> [Instructions to follow]
Search each line below for the word "found" and list those that contain it.

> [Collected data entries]
# # # #

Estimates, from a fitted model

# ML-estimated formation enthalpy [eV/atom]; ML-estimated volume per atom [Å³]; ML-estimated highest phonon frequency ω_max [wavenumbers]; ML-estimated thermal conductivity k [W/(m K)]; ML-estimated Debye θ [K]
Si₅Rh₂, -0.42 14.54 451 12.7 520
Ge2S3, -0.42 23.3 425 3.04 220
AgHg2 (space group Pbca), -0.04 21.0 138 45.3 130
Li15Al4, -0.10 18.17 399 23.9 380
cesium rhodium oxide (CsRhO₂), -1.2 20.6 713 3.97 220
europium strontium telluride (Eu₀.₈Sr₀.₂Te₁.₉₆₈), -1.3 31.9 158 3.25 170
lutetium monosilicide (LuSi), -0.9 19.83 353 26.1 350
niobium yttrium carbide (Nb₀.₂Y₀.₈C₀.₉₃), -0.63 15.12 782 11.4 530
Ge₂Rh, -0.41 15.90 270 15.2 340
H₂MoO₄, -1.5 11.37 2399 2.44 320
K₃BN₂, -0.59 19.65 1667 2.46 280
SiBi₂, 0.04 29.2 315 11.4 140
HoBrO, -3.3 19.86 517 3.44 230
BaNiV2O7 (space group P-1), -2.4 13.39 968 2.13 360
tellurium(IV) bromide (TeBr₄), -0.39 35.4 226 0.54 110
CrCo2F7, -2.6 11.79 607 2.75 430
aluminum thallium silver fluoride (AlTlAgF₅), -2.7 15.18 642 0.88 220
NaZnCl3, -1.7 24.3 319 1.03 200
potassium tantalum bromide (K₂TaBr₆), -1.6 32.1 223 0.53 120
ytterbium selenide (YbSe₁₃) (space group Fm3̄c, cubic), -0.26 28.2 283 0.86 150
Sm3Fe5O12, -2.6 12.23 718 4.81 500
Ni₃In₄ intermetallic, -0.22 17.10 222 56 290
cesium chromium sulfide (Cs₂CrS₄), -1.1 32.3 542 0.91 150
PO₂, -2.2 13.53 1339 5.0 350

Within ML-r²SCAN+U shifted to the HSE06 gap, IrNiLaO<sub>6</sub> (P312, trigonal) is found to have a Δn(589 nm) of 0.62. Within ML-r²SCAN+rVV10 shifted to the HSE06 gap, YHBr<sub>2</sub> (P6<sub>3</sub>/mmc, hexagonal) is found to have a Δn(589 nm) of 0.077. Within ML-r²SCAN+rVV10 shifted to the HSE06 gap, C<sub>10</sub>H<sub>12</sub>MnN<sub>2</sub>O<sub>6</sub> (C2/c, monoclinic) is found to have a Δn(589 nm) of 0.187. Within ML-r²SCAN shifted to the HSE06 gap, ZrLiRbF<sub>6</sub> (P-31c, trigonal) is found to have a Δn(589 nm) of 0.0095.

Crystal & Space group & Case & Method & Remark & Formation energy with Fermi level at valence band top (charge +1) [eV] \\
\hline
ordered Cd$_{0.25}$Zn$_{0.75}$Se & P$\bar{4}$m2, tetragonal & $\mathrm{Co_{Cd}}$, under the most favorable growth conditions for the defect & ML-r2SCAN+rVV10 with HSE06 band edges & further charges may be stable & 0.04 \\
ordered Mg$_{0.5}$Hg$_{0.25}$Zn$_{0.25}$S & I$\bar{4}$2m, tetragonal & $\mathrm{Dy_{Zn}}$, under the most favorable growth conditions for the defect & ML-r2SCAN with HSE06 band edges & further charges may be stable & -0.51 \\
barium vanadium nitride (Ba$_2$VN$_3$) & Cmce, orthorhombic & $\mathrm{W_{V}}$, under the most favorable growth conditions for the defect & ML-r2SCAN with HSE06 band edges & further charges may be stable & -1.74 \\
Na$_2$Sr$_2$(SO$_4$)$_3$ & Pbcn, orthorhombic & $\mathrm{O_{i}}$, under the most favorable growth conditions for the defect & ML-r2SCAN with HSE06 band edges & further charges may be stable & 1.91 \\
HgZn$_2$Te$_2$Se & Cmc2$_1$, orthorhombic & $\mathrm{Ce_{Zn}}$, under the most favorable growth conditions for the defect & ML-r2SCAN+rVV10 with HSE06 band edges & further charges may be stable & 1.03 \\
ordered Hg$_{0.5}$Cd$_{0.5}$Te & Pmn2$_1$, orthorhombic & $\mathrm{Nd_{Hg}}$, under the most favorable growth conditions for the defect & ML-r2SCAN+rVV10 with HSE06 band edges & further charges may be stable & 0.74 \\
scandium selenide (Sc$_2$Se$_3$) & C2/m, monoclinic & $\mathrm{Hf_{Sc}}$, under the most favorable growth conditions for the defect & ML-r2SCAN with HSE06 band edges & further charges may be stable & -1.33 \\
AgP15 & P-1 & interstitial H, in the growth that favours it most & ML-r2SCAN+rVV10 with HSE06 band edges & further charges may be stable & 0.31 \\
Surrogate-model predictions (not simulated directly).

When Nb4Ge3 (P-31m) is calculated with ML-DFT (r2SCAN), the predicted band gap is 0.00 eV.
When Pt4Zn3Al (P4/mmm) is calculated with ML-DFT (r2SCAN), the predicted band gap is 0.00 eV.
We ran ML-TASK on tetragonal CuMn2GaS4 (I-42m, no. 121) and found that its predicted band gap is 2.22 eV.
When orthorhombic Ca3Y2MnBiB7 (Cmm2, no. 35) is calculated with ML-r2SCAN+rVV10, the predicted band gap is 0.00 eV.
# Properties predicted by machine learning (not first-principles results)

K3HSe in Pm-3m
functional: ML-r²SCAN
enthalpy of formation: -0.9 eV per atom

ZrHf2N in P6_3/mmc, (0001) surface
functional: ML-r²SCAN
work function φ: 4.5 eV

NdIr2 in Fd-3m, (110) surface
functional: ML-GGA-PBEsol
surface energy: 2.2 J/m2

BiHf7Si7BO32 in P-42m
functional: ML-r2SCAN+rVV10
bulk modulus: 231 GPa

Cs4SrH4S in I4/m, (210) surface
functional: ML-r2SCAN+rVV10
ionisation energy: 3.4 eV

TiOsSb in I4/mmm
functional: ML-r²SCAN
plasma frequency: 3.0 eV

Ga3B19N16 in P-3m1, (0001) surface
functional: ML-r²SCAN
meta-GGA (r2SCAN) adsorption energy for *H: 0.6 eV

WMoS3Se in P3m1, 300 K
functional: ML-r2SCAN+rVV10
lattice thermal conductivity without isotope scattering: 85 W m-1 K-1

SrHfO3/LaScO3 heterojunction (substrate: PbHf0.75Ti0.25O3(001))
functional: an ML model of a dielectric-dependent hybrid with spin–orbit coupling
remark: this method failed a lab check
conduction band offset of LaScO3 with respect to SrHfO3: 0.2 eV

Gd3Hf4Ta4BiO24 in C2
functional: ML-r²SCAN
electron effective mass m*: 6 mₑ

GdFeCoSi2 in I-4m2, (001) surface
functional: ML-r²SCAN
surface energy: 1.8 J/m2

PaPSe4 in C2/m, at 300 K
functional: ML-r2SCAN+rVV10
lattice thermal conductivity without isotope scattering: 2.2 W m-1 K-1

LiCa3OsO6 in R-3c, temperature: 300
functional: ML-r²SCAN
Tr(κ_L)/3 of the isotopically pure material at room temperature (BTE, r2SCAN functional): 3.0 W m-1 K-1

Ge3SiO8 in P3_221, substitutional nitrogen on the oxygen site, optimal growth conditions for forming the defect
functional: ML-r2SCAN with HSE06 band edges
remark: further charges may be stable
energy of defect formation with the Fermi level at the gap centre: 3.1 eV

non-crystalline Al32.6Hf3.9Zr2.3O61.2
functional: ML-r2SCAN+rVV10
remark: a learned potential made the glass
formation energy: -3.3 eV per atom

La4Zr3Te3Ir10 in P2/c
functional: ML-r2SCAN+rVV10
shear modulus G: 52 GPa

# # # #

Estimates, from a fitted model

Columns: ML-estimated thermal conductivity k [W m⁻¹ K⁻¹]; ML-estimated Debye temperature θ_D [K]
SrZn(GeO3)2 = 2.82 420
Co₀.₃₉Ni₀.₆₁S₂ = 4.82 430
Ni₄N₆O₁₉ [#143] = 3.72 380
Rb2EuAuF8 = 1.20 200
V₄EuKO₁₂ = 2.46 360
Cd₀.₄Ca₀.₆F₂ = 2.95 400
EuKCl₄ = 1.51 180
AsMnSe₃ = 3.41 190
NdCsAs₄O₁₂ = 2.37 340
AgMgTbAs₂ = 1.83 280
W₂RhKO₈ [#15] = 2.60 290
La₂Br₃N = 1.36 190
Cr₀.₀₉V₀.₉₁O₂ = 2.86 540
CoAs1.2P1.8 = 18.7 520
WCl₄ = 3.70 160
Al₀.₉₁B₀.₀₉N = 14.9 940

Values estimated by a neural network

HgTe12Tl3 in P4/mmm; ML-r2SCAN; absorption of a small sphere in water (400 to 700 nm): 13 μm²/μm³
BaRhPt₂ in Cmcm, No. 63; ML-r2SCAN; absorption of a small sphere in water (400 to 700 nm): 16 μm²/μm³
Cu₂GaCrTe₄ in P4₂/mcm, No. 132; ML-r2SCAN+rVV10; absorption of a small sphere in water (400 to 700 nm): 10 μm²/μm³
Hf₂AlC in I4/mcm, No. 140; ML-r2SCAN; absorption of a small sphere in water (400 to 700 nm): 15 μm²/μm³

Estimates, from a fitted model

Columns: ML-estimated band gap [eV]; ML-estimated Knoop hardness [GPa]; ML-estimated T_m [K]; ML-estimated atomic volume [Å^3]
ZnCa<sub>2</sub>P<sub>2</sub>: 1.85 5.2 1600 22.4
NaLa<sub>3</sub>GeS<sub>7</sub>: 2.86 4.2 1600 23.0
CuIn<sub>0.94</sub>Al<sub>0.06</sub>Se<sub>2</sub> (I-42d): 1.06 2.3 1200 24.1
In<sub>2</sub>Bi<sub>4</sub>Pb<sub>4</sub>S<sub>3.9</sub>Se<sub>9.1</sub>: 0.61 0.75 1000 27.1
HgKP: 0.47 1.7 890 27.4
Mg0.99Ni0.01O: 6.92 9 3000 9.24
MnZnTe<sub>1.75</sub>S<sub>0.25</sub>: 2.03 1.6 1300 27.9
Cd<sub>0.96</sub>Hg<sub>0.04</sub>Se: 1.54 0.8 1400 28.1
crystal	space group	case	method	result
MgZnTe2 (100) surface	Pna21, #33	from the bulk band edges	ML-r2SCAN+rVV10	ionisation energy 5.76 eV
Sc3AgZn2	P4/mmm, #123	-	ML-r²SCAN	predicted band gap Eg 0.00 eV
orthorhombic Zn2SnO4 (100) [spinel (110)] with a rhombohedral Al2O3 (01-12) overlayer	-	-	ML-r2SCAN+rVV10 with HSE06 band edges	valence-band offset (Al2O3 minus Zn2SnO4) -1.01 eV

# # # #

> [Answer below]
Within ML-r²SCAN+U shifted to the HSE06 gap, IrNiLaO<sub>6</sub> (P312, trigonal) is found to have a Δn(589 nm) of 0.62. Within ML-r²SCAN+rVV10 shifted to the HSE06 gap, YHBr<sub>2</sub> (P6<sub>3</sub>/mmc, hexagonal) is found to have a Δn(589 nm) of 0.077. Within ML-r²SCAN+rVV10 shifted to the HSE06 gap, C<sub>10</sub>H<sub>12</sub>MnN<sub>2</sub>O<sub>6</sub> (C2/c, monoclinic) is found to have a Δn(589 nm) of 0.187. Within ML-r²SCAN shifted to the HSE06 gap, ZrLiRbF<sub>6</sub> (P-31c, trigonal) is found to have a Δn(589 nm) of 0.0095.
We ran ML-TASK on tetragonal CuMn2GaS4 (I-42m, no. 121) and found that its predicted band gap is 2.22 eV.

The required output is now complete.